#### WHAT YOU SHOULD DO:
Repeat the listing below word for word, stopping after the line that contains "C moving between".

#### SUPPLIED DATA:
compound	functional	energy change in the hop [eV]	migration barrier [eV]
C moving between two O atoms bonded to the same Si⁴⁺ at the Si(001)/SiO₂ interface (model A, around site 29, with Si–O–Si angles of 148° and 165°)	PET-MAD (a learned potential)	1.11	2.89
Si hopping along C(for Si⁰)-Si²⁺-O at a Si(001)/SiO2 interface, model B (entry 46: Si-Si 2.34 Å, Si-O-Si 150°) at +1.4% strain	PET-MAD (a learned potential)	1.25	1.94
C migration along the NH–Si⁴⁺–O path (NH replacing O) at the Si(001)/SiO₂ interface (model A, around site 28, Si–O–Si angles of 148° and 148°)	HSE06 (VASP, on relaxed structures)	0.930	2.76
N hopping along NH(for O)-Si⁴⁺-NH(for O) at a Si(110)/SiO2 interface, model A (around 19: Si-O-Si 139° and 147°) at -1.2% strain	PET-MAD (a learned potential)	-0.111	2.07
As migration along Si²⁺-O-Si³⁺ at a rough Si(001)/SiO₂ interface under +6.0% strain (across site 30, Si-O-Si angle 171°)	r2SCAN (CP2K, on a learned potential's structure)	-0.0592	1.44
O hopping along Si⁰-Si²⁺-BH(for O) at a thick Si(001)/SiO2 interface, model F (entry 52: Si-Si 2.33 Å, Si-O-Si 155°)	PET-MAD (a learned potential)	-0.820	1.48
a-SiO₂ model B at a strain of -2.1% with Se migrating along O-Si(IV)-O around site 47 (Si-O-Si = 129° and 137°)	PET-MAD (a learned potential)	1.07	1.42
O hopping along Si⁰-Si²⁺-O at a Si(001)/SiO2 interface, model B (entry 31: Si-Si 2.34 Å, Si-O-Si 143°) at +2.0% strain with charge -1	r2SCAN (VASP, relaxed, test path: True)	5.16	5.26
B migration along Si⁰–Ge–O (Ge on the Si³⁺ site) at the Si(110)/SiO₂ interface (model A, entry 1, Si–Si = 2.33 Å, ∠Si–O–Si = 125°)	HSE06 (CP2K, on relaxed structures)	-1.07	1.54
Si diffusion via the O–Si⁴⁺–O path at the +0.7%-strained SiO₂/Si(001) interface (model A, hop around site 18, ∠Si–O–Si = 144° and 154°)	HSE06 (CP2K, on relaxed structures)	1.29	1.90
single antimony atom migrating by the Si⁰–Si²⁺–O route at the thick model C Si(001)–SiO₂ interface (no. 30, with Si–Si = 2.33 Å and Si–O–Si = 141°)	HSE06 (VASP, on a learned potential's structure)	-0.514	1.65
B jump along Si(0)-Si(2+)-O in model B of the SiO₂/Si(001) interface (entry 20, with Si-Si distance 2.36 Å and Si-O-Si angle 142°)	HSE06 (CP2K, on relaxed structures)	-0.484	1.10
Li hopping along Si⁰-Si²⁺-O at a Si(001)/SiO2 interface, model A (entry 10: Si-Si 2.37 Å, Si-O-Si 138°) at +6.0% strain	r2SCAN (VASP, relaxed, arrangements: 3, test path: True)	-0.577	0.149
H hopping along Ge(for Si³⁺)-Si³⁺-S(for O) at a Si(110)/SiO2 interface, model H (entry 10: Si-Si 2.32 Å, Si-O-Si 122°) at +3.0% strain	PET-MAD (a learned potential)	-0.513	0.851
S hopping along Sn(for Si³⁺)-Se(for O)-Ge(for Si⁴⁺) at a Si(111)/SiO2 interface, model A (across 20: Si-O-Si 140°)	PET-MAD (a learned potential)	0.0587	0.229
O hopping along Sn(for Si⁰)-Si²⁺-CH2(for O) at a Si(001)/SiO2 interface, model A (entry 10: Si-Si 2.37 Å, Si-O-Si 138°) at +2.0% strain	PET-MAD (a learned potential)	0.881	3.22
Ge diffusion along the Si¹⁺–Se–Si⁴⁺ path (Se substituting for O) in Si(110)/SiO₂ interface model A (across site 28, Si–O–Si bond angle 150°) at a strain of +4.0%	r2SCAN (VASP, on a learned potential's structure, spin orbit: False)	-0.0989	0.698
S hopping along Si⁴⁺-O-Si⁴⁺ in amorphous SiO2, model A (across 28: Si-O-Si 140°)	HSE06 (CP2K, on relaxed structures)	0.231	0.753
N hop via O-Si⁴⁺-O (Si(110)/SiO₂ interface, model A, around site 19, ∠Si-O-Si 139°/147°, strain +4.4%)	PET-MAD (a learned potential)	-0.786	0.582
O hopping along Ge(for Si⁴⁺)-CH2(for O)-Si⁴⁺ in amorphous SiO2 with an oxygen vacancy (across 37: Si-O-Si 147°) at -6.0% strain	HSE06 (CP2K, on relaxed structures)	-0.961	0.0047
Pt hop across Si-O-Si unit no. 2 (123°), along Si(IV)-O-Si(IV), in SiO₂ glass (model A)	PET-MAD (a learned potential)	0.398	0.398
Ga hopping along NH(for O)-Sc(for Si⁴⁺)-O at a Si(110)/SiO2 interface, model C (around 1: Si-O-Si 123° and 144°)	PET-MAD (a learned potential)	-0.198	0.465
O migration along the Si⁰–Si²⁺–CH₂ path (CH₂ substituting for O) at the Si(001)/SiO₂ interface (model A, entry 12, Si–Si bond length 2.33 Å, Si–O–Si bond angle 138°)	DFT-HSE06	1.25	3.53
(001) Si/SiO₂ interface (model B) with palladium diffusing along Si³⁺-Si³⁺-O (entry #1, Si-Si = 2.26 Å, Si-O-Si = 123°)	PET-MAD (a learned potential)	2.17	2.24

#### EXPECTED ANSWER:
compound	functional	energy change in the hop [eV]	migration barrier [eV]
C moving between two O atoms bonded to the same Si⁴⁺ at the Si(001)/SiO₂ interface (model A, around site 29, with Si–O–Si angles of 148° and 165°)	PET-MAD (a learned potential)	1.11	2.89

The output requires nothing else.